- _WHAT IS REQUIRED_: Below are entries; copy exactly the lines from the one with "edge 29 eV Å³ |" through the one with "K) 6.56 eV |", both included, and leave out the rest.

- _INFORMATION_:
Computed values

| crystal | symmetry | system | theory | remark | result |
|---|---|---|---|---|---|
| loss of OH from SnH2(OH)2 to give SnH2(OH) in the gas phase | - | - | ωB97M-V//ωB97X-D3(BJ) | not checked against measurements | BDE(0 K) 3.93 eV |
| 4H-SiC | P6_3mc, no. 186 | Ga_{C}, hexagonal C position in the 4H lattice, charge q = +2, 3 unpaired e⁻, free-carrier scattering omitted, defects at 1E20/cm3, directional avg. | r2SCAN + T-matrix and Boltzmann transport | this method missed its lab check on dopants that give free carriers; leaves out scattering by the defect's spin or reorientation | LTC at 300 K with the defect modelled solely by its mass difference ΔM 206 W/m·K |
| hydroxylated monoclinic HfO2(-111), with 2.3 terminal OH and 2.3 bridging OH per nm² | - | reaction O-Hf(NEtMe)3* → O-Hf(NEtMe)(NMeCHMe)* + HNEtMe (hydrogen transfer between ligands; following O-H* + Hf(NEtMe)4 → O-Hf(NEtMe)3* + HNEtMe; the grafted Hf is bonded to two O of the surface), 1.31 nm² cell | r2SCAN+rVV10 | - | ΔZPE of the activation barrier, relative to the path's initial state -0.13 eV; zero-point correction to ΔE_rxn, to the separated products 0.01 eV |
| the reaction CF3C(O)2CHC(CF3)O* → CF2C(O)CHC(CF3)(O)O* + F* on Cu(111) | - | - | rev-vdW-DF2 | this method missed its lab check | reaction barrier measured from the adsorbed reactant 1.04 eV |
| wurtzite AlN with Be on 4.17% of the cation sites and Sn on 4.17% of the cation sites | - | stress-free, one quasi-random Al44Be2Sn2N48 cell, single domain | DFT (LDA) | the same calculation in r2SCAN+rVV10 missed its lab check | piezoelectric modulus d33 6.0 pm/V; piezoelectric modulus d31 -2.5 pm/V; piezoelectric modulus d15 -3.2 pm/V; d33,f piezo coefficient of a clamped thin film (c-axis direction) 4.50 pm/V |
| clean (001) surface of C54-TiSi2 | - | reaction HfCl4 → HfCl3* + Cl* at a full inhibitor layer of pyridine (bound by pyridine → C5H4N* + H*; 3.8 per nm²), less one molecule per cell,, supercell area of 1.57 nm² | rev-vdW-DF2//r2SCAN+rVV10 | not checked against measurements; a higher saddle may lie on the way; the slab has a lower form | ΔE‡ relative to the separated reactants -0.33 eV; E_TS − E_IS, with the adsorbed state as initial state (IS) 0.60 eV; ΔE_TS = E_TS(with inhibitor) − E_TS(without inhibitor), best site on each surface 2.89 eV |
| β-Si3N4(0001) with OH and NH coverages of 6.0 and 6.0 nm⁻² | - | etch step (*N)2(*NH)SiF + HCl(g) → (*N)2SiClF···*NH2 (HCl adding across the Si-N back bond (to *NH)), in-plane cell area of 1.50 nm² | r2SCAN+rVV10 | the surface is metastable, as it has a lower form | newly formed Si–Cl bond distance in the product state 2.33 Å; newly formed N–H bond distance in the product state 1.03 Å |
| amorphous In-Ga-Zn oxide (In:Ga:Zn = 1:3:2) | - | 13 non-hydroxyl O atoms (those within 4 Å of the defect) at interstitial H (charge +1; as a hydroxyl; nearest metals Zn at 2.4 Å, Zn at 2.5 Å, Ga at 2.6 Å, Zn at 2.7 Å and In at 2.7 Å) | DFT-r2SCAN | not checked against measurements; a learned potential made the glass; without the cell's charged background, about 0.2 eV higher per unit of positive charge | mean O 1s binding energy shift in the initial-state approximation, relative to the same atoms without the defect 0.16 eV |
| gas-phase dissociation Sn(CH2tBu)Cl3 → SnCl3 + CH2tBu | - | - | ωB97M-V//ωB97X-D3(BJ) | not checked against measurements | BDE(0 K) 2.91 eV |
| oxygen vacancy in amorphous In–Ga–Zn–O (In:Ga:Zn = 2:1:1) | - | 171-atom model no. 7 | HISS | a learned potential made the glass; not checked against measurements | (+2/0) charge transition level below the conduction band minimum, between the most stable site of each charge state -0.09 eV |
| amorphous In-Ga-Zn oxide (In:Ga:Zn = 4:2:3) | - | O atom (bonded to 2 In and 2 Ga; 3.72 Å from the defect) at interstitial H (charge +1; as a hydroxyl; nearest metals Zn at 2.3 Å, Zn at 2.4 Å, Zn at 2.4 Å, In at 2.5 Å and Ga at 3.0 Å) | DFT-r2SCAN | such values missed their lab check; a learned potential made the glass | C_Q (e²qQ/h) of ¹⁷O 3.47 MHz; EFG asymmetry parameter η 0.34 |
| Co(CO)2(NO) adsorbed on the Si-terminated CoSi2(111) surface precovered with 16.1 Si atoms/nm² | - | A = 1.12 nm² | RPBE//rev-vdW-DF2 | the same calculation in rev-vdW-DF2 missed its lab check on clean surfaces | formation energy with Co(s), CH4(g), H2O(g), NH3(g) and H2(g) as reference species 6.83 eV |
| amorphous InGaZnO4 of low density (5.53 g/cm³) | - | O vacancy (charge +1; the missing O was bonded to 2 In, 1 Ga and 1 Zn; nearest metals Zn at 1.7 Å, Ga at 1.9 Å, In at 2.3 Å, In at 2.7 Å and Zn at 3.8 Å) | DFT-HSE06 | not checked against measurements; a learned potential made the glass | excess energy over the mean of the next higher and next lower charge states (positive means never the ground state) 1.10 eV |
| interstitial H in amorphous In-Ga-Zn oxide (In:Ga:Zn = 2:1:2) | - | 161-atom sample no. 6 | DD-PBE0 + transition-state theory with r2SCAN prefactors | a learned potential made the glass; the activation energy is too high, to judge by measurements | log10 of the defect diffusion coefficient in cm²/s for charge state +1 at 100 °C -19.7; log10 of the defect diffusion coefficient in cm²/s for charge state +1 at 200 °C -15.9; log10 of the defect diffusion coefficient in cm²/s for charge state +1 at 300 °C -13.4; log10 of the defect diffusion coefficient in cm²/s for charge state +1 at 400 °C -11.6 |
| pseudomorphic Os film on Pt(111) | - | 3 ML | r2SCAN+rVV10 | the slab's magnetism may be an artefact | surface work function 5.38 eV; shortest interfacial bond length to substrate Pt 2.73 Å; Bader charge per atom in the first layer 0.11 e; surface-layer spin moment per atom, magnitude, from Hirshfeld analysis 0.00 μB; d-band centre of the outermost atomic layer, referenced to the Fermi energy -1.62 eV |
| ZnO (P63mc) with Y on 2.78% of the Zn sites (1.2×10²¹ cm⁻³) | - | periodic array of neutral dopants, at the undoped r2SCAN lattice, no spin-orbit coupling | DFT-r2SCAN | not checked against measurements | cell volume times rms matrix element of the dopant potential between conduction states separated by 0.60 Å⁻¹ and lying 1.05 eV from the band edge 29 eV Å³ |
| ZrB2 | P6/mmm, no. 191 | Ru diffusion by exchange with a vacancy, Zr-site substitutional–vacancy pair, vacancy also on the Zr site | optB86b-vdW on r2SCAN geometries | the same calculation in r2SCAN missed its lab check; may not be converged with the cell's size; an upper bound | E_a for diffusion at constant c_v 4.44 eV |
| reaction Rh(acac)3(g) + Al(CH3)3(g) → RhAl(s) + 6 C2H4(g) + 6 CO(g) + 3 H2(g) | - | acac: acetylacetonate | ωB97M(2) with measured sublimation enthalpies and rev-vdW-DF2's formation energy of the solid | the same calculation in ωB97M-V missed its lab check | Δ_rH(298 K) 6.56 eV |
| gaseous [BH2(OtBu)]2 | - | - | PBE0-D3(BJ) | - | permanent dipole moment 0.06 D; highest occupied molecular orbital (HOMO) energy -6.90 eV; calculated H-L gap 6.75 eV; zero-point energy (ZPE) 789.9 kJ mol⁻¹; standard-state entropy at 298 K 486 J/(mol K); calculated harmonic wavenumber of the strongest IR absorption band 1175 cm⁻¹ |
| polar Pca2₁ phase of Hf0.5Zr0.5O2 with 3.12 cat.% Be and compensating vacancies on 1.56% of O sites | - | Zr16Hf15BeO63 SQS (one configuration), (001) film, in-plane strain +2% biaxial, single domain, long axis labelled 1, polarization axis labelled 3 with its sense taken from the fluorite parent | r2SCAN+rVV10 | not checked against measurements | e33 piezoelectric coefficient -1.91 C m⁻²; e31 piezoelectric coefficient -2.59 C m⁻²; e32 piezoelectric coefficient -1.78 C m⁻²; e15 piezoelectric coefficient -0.46 C m⁻²; e24 piezoelectric coefficient 0.51 C m⁻² |
| phosphosilicate glass (PSG) with P:Si = 1:8 (Si32P4O74 model) | - | one N2 molecule | rev-vdW-DF2 on r2SCAN+rVV10 geometries | not checked against measurements; the glass is a bond-switching model | dissolution energy at the most favourable site (referenced to the free gas, negative for binding, 5-cell median) -0.24 eV |
| reaction of SiF3–OSi(OH)F2 (model compound for SiO2) with HF and the H3O⁺ ion that cleaves the Si–O linkage in water | - | extra explicit H2O: 3, etchant: 1 mol/L, preassociated, mechanism: associative | ωB97M-V/SMD//B3LYP-D4 | this method missed its lab check; the change with temperature is unreliable | maximum Gibbs energy rise from the reactants or any minimum to a later transition state at 80 °C 52.1 kJ mol⁻¹; log10 of the pseudo-first-order Eyring rate constant per bond in s⁻¹ at 80 °C and 1 mol/L preassociated etchant 5.2 |
| the reaction Ti(N(CH3)2)2Cl2* + Al* → Ti(N(CH3)2)2Cl* + AlCl* on Al-terminated Al3Ti(110) | - | - | rev-vdW-DF2 | this method missed its lab check; a lower path, on which other bonds change too, may exist | reaction barrier referenced to the separately adsorbed reactants 0.97 eV |
| AlN (10-10) face with all top aluminum sites singly occupied by OH and all top nitrogen sites singly occupied by hydrogen | - | adsorbed product of the step O-H* + SiMe3(NMe2) → O-SiMe3* + HNMe2, adsorption density 1.08 nm⁻² | r2SCAN on r2SCAN+rVV10 geometries | the surface is metastable, as it has a lower form; the product may have lower forms | ΔVL on adsorption with respect to the adsorbate-free substrate -0.11 eV |
| gas-phase reaction TeMe(iBu) → TeMe + iBu | - | - | a collision-limit estimate on PBE0-D3(BJ) | not checked against measurements; spin-orbit coupling is treated only roughly | log10 of the upper-bound first-order rate constant (s⁻¹) in the high-pressure limit at 200 °C -4.2; log10 of the upper-bound first-order rate constant (s⁻¹) in the high-pressure limit at 300 °C -0.1; log10 of the upper-bound first-order rate constant (s⁻¹) in the high-pressure limit at 400 °C 2.7 |
| gas-phase reaction GeH3(NEt2) → GeH3(NHEt) + C2H4 | - | - | ωB97M-V//PBE0-D3(BJ) | not checked against measurements | reaction enthalpy at 298 K 72.9 kJ mol⁻¹; Δ_rG (298 K, 1 bar) 23 kJ mol⁻¹; Δ_rG (500 K, 1 bar) -11 kJ mol⁻¹; Δ_rG (700 K, 1 bar) -45 kJ mol⁻¹ |
| interstitial O near the interface of amorphous HfO2 on amorphous In3GaZn2O8 | - | 0.4 Å into the amorphous In3GaZn2O8 from interface 1, bonded to 1 Hf + 1 O + 2 Zn at charge 0, bonded to 2 In + 2 Zn at charge -2 | HISS | one site in one model; a metastable level in HSE06; not converged with the cell's size; the same calculation in HSE06 missed its lab check | ε(-1/-2) − E_VBM, a-In3GaZn2O8 1.48 eV |
| interstitial H in amorphous In-Ga oxide (In:Ga = 1:1) | - | 180-atom sample no. 8 | DD-PBE0 | a learned potential made the glass; not checked against measurements | conduction band minimum minus the (+1/-1) transition level from the lowest formation energy over sites in each charge state (only the hydride included for -1) -0.72 eV; (+1/-1) charge transition level below the conduction band minimum, between the most stable site of each charge state -0.61 eV |
| bare Ru(0001) | - | reaction AlH3(NMe3) → AlH2(NMe3)* + H* (AlH3(NMe3) = trihydrido(trimethylamine)aluminium) at a full inhibitor layer of aniline (bound by aniline → C6H6N* + ½ H2; 1.9 per nm²), 1.57 nm² cell, gas at 10 Pa | transition-state theory on optB88-vdW//r2SCAN+rVV10 | not checked against measurements; no path to this product was searched; with estimated vibrations | log10 of the reverse rate constant in s⁻¹ at 250 °C 12.7 |
| polar orthorhombic (Pca21) ZrO2 with Gd on 18.8% of the cation sites and compensating vacancies on 4.69% of the O sites | - | stress-free, one quasi-random Zr26Gd6O61 cell, single domain, axis 1 the long one and 3 along the polarization as counted from fluorite | r2SCAN+rVV10 | not checked against measurements; the polar phase is strongly distorted; a more distorted form of the stress-free polar phase is lower; linear only in small strains; functionals disagree widely | e33 piezoelectric coefficient -0.40 C m⁻² |
| Ir | Fm-3m, no. 225 | Cl_{i} | LAK + defect scattering theory | - | residual resistivity per atomic percent in the dilute limit 5.69 μΩ cm per at.% |
| CHCHCHCHCH* on Si-terminated NiSi2(111) | - | - | optB88-vdW//rev-vdW-DF2 | the same calculation in rev-vdW-DF2 missed its lab check | E_form using CH4 gas and H2 gas as references 5.49 eV |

- _EXPECTED OUTPUT_:
| ZnO (P63mc) with Y on 2.78% of the Zn sites (1.2×10²¹ cm⁻³) | - | periodic array of neutral dopants, at the undoped r2SCAN lattice, no spin-orbit coupling | DFT-r2SCAN | not checked against measurements | cell volume times rms matrix element of the dopant potential between conduction states separated by 0.60 Å⁻¹ and lying 1.05 eV from the band edge 29 eV Å³ |
| ZrB2 | P6/mmm, no. 191 | Ru diffusion by exchange with a vacancy, Zr-site substitutional–vacancy pair, vacancy also on the Zr site | optB86b-vdW on r2SCAN geometries | the same calculation in r2SCAN missed its lab check; may not be converged with the cell's size; an upper bound | E_a for diffusion at constant c_v 4.44 eV |
| reaction Rh(acac)3(g) + Al(CH3)3(g) → RhAl(s) + 6 C2H4(g) + 6 CO(g) + 3 H2(g) | - | acac: acetylacetonate | ωB97M(2) with measured sublimation enthalpies and rev-vdW-DF2's formation energy of the solid | the same calculation in ωB97M-V missed its lab check | Δ_rH(298 K) 6.56 eV |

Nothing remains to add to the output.